• Exercise description:
When you reach the line that contains "# ML estimates" in the data below, start reproducing lines exactly, and stop after the line that contains "Calculations on BaCuInS3".

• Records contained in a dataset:
Estimates, from a fitted model

# ML-estimated band gap [electron-volts]; ML-estimated volume per atom [Å³]; ML-estimated bulk modulus [GPa]; ML-estimated melting point [K]
Al0.55Mn0.45N is 2.5, 10.73, 167, 2008
La5V2O12 is 1.6, 15.03, 111, 2120
CsZnBO3 is 4.6, 16.18, 46.7, 1197
Cs0.1Rb0.9BiSe2 is 0.9, 32.3, 33.6, 1094
Sr3Ga2P4 is 1.6, 25.0, 53, 1547
GaSbSeCl4 is 2.9, 29.1, 14.4, 501
orthorhombic LiSiAl0.1B5.9 (Cmce, No. 64) is 2.2, 9.01, 151, 1895
Na2Cr2Se2O11 is 1.9, 12.31, 60, 1036
Ba2LaRb5S6 is 3.4, 33.8, 26.0, 1356
Ga0.02TePb0.98 is 0.33, 33.2, 40.5, 1168
Na0.1Tl0.9DyTe2 is 1.0, 33.4, 31.6, 1453
Cu1.95Na0.05HgSnSe4 is 0.62, 24.4, 59, 981
MoSe1.92S0.08 is 1.5, 20.0, 46.6, 1488
Ba3CaTe2.4Se1.6 is 3.0, 37.0, 36.6, 1848
CuCSNBr0.0092Cl0.0008 is 3.8, 16.99, 39.8, 762
Ca0.06Ba0.94Cd2As2 is 0.62, 26.8, 49.4, 1355
La4.25Ce0.75As2S9Cl3 is 2.5, 24.5, 52, 1361
Y2Se3 is 2.2, 27.8, 55, 1883
Ta0.97GaBi0.03O4 is 4.5, 10.72, 225, 1776
LiGaSi0.1Ge1.9Se6 is 2.5, 25.0, 31.3, 933
Mg2MoSe2O10 is 3.7, 12.96, 55, 1066
Ca2ZnO3 is 4.7, 12.84, 114, 1937
KCl0.65Br0.35 is 7.6, 32.6, 17.6, 980
K3VTa2S11 is 1.6, 24.9, 19.4, 922
EuIn2GeTe5 is 1.0, 32.6, 29.8, 976
GdSn0.02SbPt0.98 is 0.23, 23.5, 116, 1881
CaVHO4 is 3.5, 12.35, 65, 1267
monoclinic K2BaO2 (C2/c, No. 15) is 3.7, 22.0, 39.0, 1302
La4V5Si4O22 is 1.4, 11.73, 154, 1896
LiF0.6Cl0.4 is 9.9, 11.75, 51, 973
Nd2TeMoO4 is 1.2, 16.73, 105, 1940
Bi1.89In0.11Se3 is 0.58, 28.3, 40.6, 988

# Output of a DFT surrogate for possibly hypothetical materials

We ran ML-r2SCAN meta-GGA on a (011)-oriented SnAs6C2O21 surface in P1 and found that its ionization energy is 8.22 eV.
We ran ML-r²SCAN+rVV10 on a (101)-oriented AcBiOS2 surface in P4/nmm and found that its ionization energy is 4.91 eV.
We ran ML-r2SCAN meta-GGA on the (1-31) surface of TaO(PO4) in P1 and found that its ionization energy is 8.43 eV.
We ran ML-r²SCAN+rVV10 on a (001)-oriented RbKMg2As2 surface in P4mm and found that its ionization energy is 1.72 eV.
When a (100)-oriented Sr2CaBi3As3O15 surface in P-1 is calculated with ML-r²SCAN+U, the ionization energy is 6.14 eV.
When a (100)-oriented Al2TeO6 surface in P2_1/c is calculated with ML-r²SCAN+D4, the ionization energy is 7.98 eV.
We ran ML-r²SCAN+rVV10 on a (001)-oriented Na2Mg3F8 surface in Cmcm and found that its ionization energy is 8.40 eV.
When a (130)-oriented ScCuInS3 surface in Cmcm is calculated with ML-r²SCAN+rVV10, the ionization energy is 4.94 eV.
When the (001) surface of Sr2ZnMoO6 in I4/m is calculated with ML-r2SCAN meta-GGA, the ionization energy is 4.79 eV.
When a (101)-oriented Cs5AgTi2O7 surface in P-1 is calculated with ML-r2SCAN meta-GGA, the ionization energy is 3.20 eV.
We ran ML-r2SCAN meta-GGA on a (001)-oriented K2Ca2(MoO4)3 surface in P2_12_12_1 and found that its ionization energy is 6.84 eV.
We ran ML-r2SCAN meta-GGA on a (11-22)-oriented SrHfTeSe6 surface in P312 and found that its ionization energy is 5.56 eV.
We ran ML-r²SCAN+U on a (122)-oriented Cu11V6O26 surface in P-1 and found that its ionization energy is 6.93 eV.
When a (10-17)-oriented K6Ta3Mn2NbO12 surface in R3 is calculated with ML-r2SCAN meta-GGA, the ionization energy is 2.00 eV.
We ran ML-r2SCAN meta-GGA on a (001)-oriented SmMoO3N surface in P-1 (remark: 4f levels left out) and found that its ionization energy is 6.91 eV.
We ran ML-r²SCAN+rVV10 on a (11-4)-oriented Bi7WSb24S48 surface in Cm and found that its ionization energy is 4.79 eV.
When the (11-20) surface of Na9InMo6O24 in R-3 is calculated with ML-r2SCAN meta-GGA, the ionization energy is 6.66 eV.
When a (31-2)-oriented Y4P2Se2S surface in C2/m is calculated with ML-r2SCAN meta-GGA, the ionization energy is 4.65 eV.
We ran ML-r2SCAN meta-GGA on a (123)-oriented CdTiSb2O8 surface in Immm and found that its ionization energy is 7.51 eV.
We ran ML-r2SCAN meta-GGA on a (001)-oriented yttrium pyrosilicate surface in P4_32_12 and found that its ionization energy is 5.98 eV.
We ran ML-r²SCAN+rVV10 on a (311)-oriented CsCu2NbTe4 surface in Ama2 and found that its ionization energy is 4.29 eV.
We ran ML-r2SCAN meta-GGA on the (20-1) surface of KV3O8 in P21/m and found that its ionization energy is 7.20 eV.
We ran ML-r2SCAN meta-GGA on a (0001)-oriented Rb2MgZn2Ni2H12 surface in R-3m and found that its ionization energy is 3.28 eV.
When the (001) surface of NiCo(TeO3)2 in C2 is calculated with ML-r2SCAN meta-GGA, the ionization energy is 4.79 eV.
When the (100) surface of Sr7TiN6 in Pbcn is calculated with ML-r2SCAN meta-GGA, the ionization energy is 1.81 eV.
We ran ML-r²SCAN+rVV10 on a (0001)-oriented ZnSe2O6F2 surface in P-3 and found that its ionization energy is 9.03 eV.
We ran ML-r²SCAN+rVV10 on the (210) surface of Ag3InHfTe4 in P-43m and found that its ionization energy is 5.07 eV.
We ran ML-r2SCAN meta-GGA on a (102)-oriented M′-type samarium tantalate surface (remark: 4f levels left out) and found that its ionization energy is 7.00 eV.
We ran ML-r²SCAN+rVV10 on a (11-2)-oriented NaCuSe2 surface in P2_1/c and found that its ionization energy is 4.67 eV.
We ran ML-r2SCAN meta-GGA on a (0001)-oriented MgW9O24 surface in R3 and found that its ionization energy is 5.87 eV.
We ran ML-DFT (PBEsol) on a (120)-oriented C3H8MnN2O6 surface in Pna2_1 and found that its ionization energy is 4.50 eV.
When a (001)-oriented Zr2Ti3Sn5O15 surface in Pmm2 is calculated with ML-r2SCAN meta-GGA, the ionization energy is 5.17 eV.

# ML estimates for possibly hypothetical materials

Calculations on BaCuInS3 [Cm, No. 8] with ML-hybrid DFT (HSE06) yield an estimated energy gap of 1.66 eV. With ML-r²SCAN+rVV10 with HSE06 band edges, we obtain for the NbN(100) (Fm-3m)/4H SiC(10-10) contact (remark: this method failed a lab check) a φBn of 1.79 eV. With ML-DFT (r2SCAN), we obtain for NaAlTe2 [Pmc21] an ion-clamped dielectric constant of 5.32. Calculations on AlPdNi [P4/nmm, No. 129] with ML-DFT (r2SCAN) yield an estimated energy gap of 0.00 eV.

Learned estimates of DFT results for possibly hypothetical materials (not first-principles results).

RbIBr (space group I4/mmm) | ML-r2SCAN+rVV10 shifted to the HSE06 gap | estimated blueshift of the absorption onset from the bandgap: 0.253 eV
Sc4Pd2Ge4Bi (space group C2/m, monoclinic) | ML-DFT (r2SCAN) | bulk resistivity times mean free path along the axis where the product is largest: 42.5 ×10⁻¹⁶ Ω m²
Rh7Ba (space group Fm-3m, cubic) | ML-DFT (r2SCAN) | cohesion energy: 4.94 eV/atom
SnGaMgLa (space group Pmmm, orthorhombic) | ML-DFT (r2SCAN) | estimated band-gap energy (incl. SOC): 0.00 eV
Zn4NiSc (space group P63cm, hexagonal) | ML-DFT (r2SCAN) | energy of formation including the spin-orbit interaction: -0.31 eV/atom
C12H30Cl3FeN6 (space group R-3, rhombohedral) | ML-r2SCAN + SOC | r²SCAN bandgap including SOC: 1.53 eV
R-3m NaRhO2(0001) on Fd-3m Ge(110) | ML-r2SCAN+rVV10 | interface dipole potential step ΔV: -3.13 eV
VSn3Sr4O12 (space group Fmmm, orthorhombic) | ML-r2SCAN+U | magnetization M: 0.040 Bohr magnetons per atom
InMg3AgSe5 (space group P1, triclinic) | ML-DFT (r2SCAN) | estimated slope of the minimum direct gap vs. ln(V/V0): -2.47 eV
P63/mmc Ru(0001) on P4/nmm NdOBr(001) | ML-r2SCAN+rVV10 | interface dipole potential step ΔV: 1.11 eV
C14 Ru2Sc, neutral Sc vacancy, Sc-rich | ML-DFT (r2SCAN) | unrelaxed defect formation energy: 4.27 eV
SrAsSi3 (space group I41/acd, tetragonal) | ML-DFT (r2SCAN) | daylight transmittance of a 10 nm film: 28.3 %
Cs4LiCl5 (space group C2) | ML-r2SCAN + SOC | k-linear spin-splitting coefficient of the valence band: 0.0808 eV Å
ordered SrSe0.5S0.5 (space group I41/amd, tetragonal) | ML-r2SCAN+rVV10 | shear-wave speed cs: 2.83 km/s
SbPPb2F14 (space group C222, orthorhombic) | ML-r2SCAN shifted to the HSE06 gap + SOC | estimated blueshift of the absorption onset from the bandgap: 0.164 eV
a-Hf0.59Mg0.23Si0.18O1.64N0.086 | ML-r2SCAN with HSE06's shift (remark: a learned potential made the glass; this method failed a lab check) | index of refraction at 633 nm: 1.952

formula & space group & case & functional & result \\
\hline
hexagonal HfZrAlTc3 (10-10) surface & P63/mmc & - & an ML model of the study of adsorption in HSE06 (starting from r2SCAN's structures) & energy of adsorption of H2O from the Heyd–Scuseria–Ernzerhof (HSE06) functional -0.97 eV \\
Ti2V4C5 & P2/m & (001) surface & ML-RPBE & adsorption energy of OH calculated with the RPBE functional -1.00 eV \\
tetragonal TiAl2Ga (112) surface & I-4m2 & - & ML-BEEF-vdW, on RPBE's structures & BEEF-vdW hydrogen adsorption energy E_ads -0.37 eV \\
tetragonal NiCo2P2 (103) surface & I4/mmm & - & an ML model of the study of adsorption in HSE06 (starting from r2SCAN's structures) & Ead of H using HSE06 -0.28 eV \\
cubic ZrNi5 (110) surface & F-43m & - & ML-r²SCAN & r²SCAN adsorption energy of OOH 1.91 eV \\
trigonal HfSc4C4 (01-11) surface & P-3m1 & - & ML-RPBE & E_ads(O) from RPBE -2.17 eV \\
trigonal Hf5TiGe6 (01-12) surface & P-3m1 & - & an ML model of the study of adsorption in HSE06+D4 (starting from r2SCAN+rVV10's structures) & adsorption energy E_ads of CO calculated using HSE06 with the D4 dispersion correction -1.42 eV \\
tetragonal Ge2CrSn (001) surface & I4/mmm & - & ML-RPBE & adsorption energy of CO calculated with the RPBE functional -0.43 eV \\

Estimates, from a fitted model

Each compound, then its ML-estimated Debye temperature [K]
LaBiAsO 210
Rb2Sr3P4O14 360
TmB2Ru 480
La2Zr3Al9P7 420
Fe0.4Co0.6Si 620
TaNi2C2 430
SiNiIr 340
Ge3Re7 290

• Result:
# ML estimates for possibly hypothetical materials

Calculations on BaCuInS3 [Cm, No. 8] with ML-hybrid DFT (HSE06) yield an estimated energy gap of 1.66 eV. With ML-r²SCAN+rVV10 with HSE06 band edges, we obtain for the NbN(100) (Fm-3m)/4H SiC(10-10) contact (remark: this method failed a lab check) a φBn of 1.79 eV. With ML-DFT (r2SCAN), we obtain for NaAlTe2 [Pmc21] an ion-clamped dielectric constant of 5.32. Calculations on AlPdNi [P4/nmm, No. 129] with ML-DFT (r2SCAN) yield an estimated energy gap of 0.00 eV.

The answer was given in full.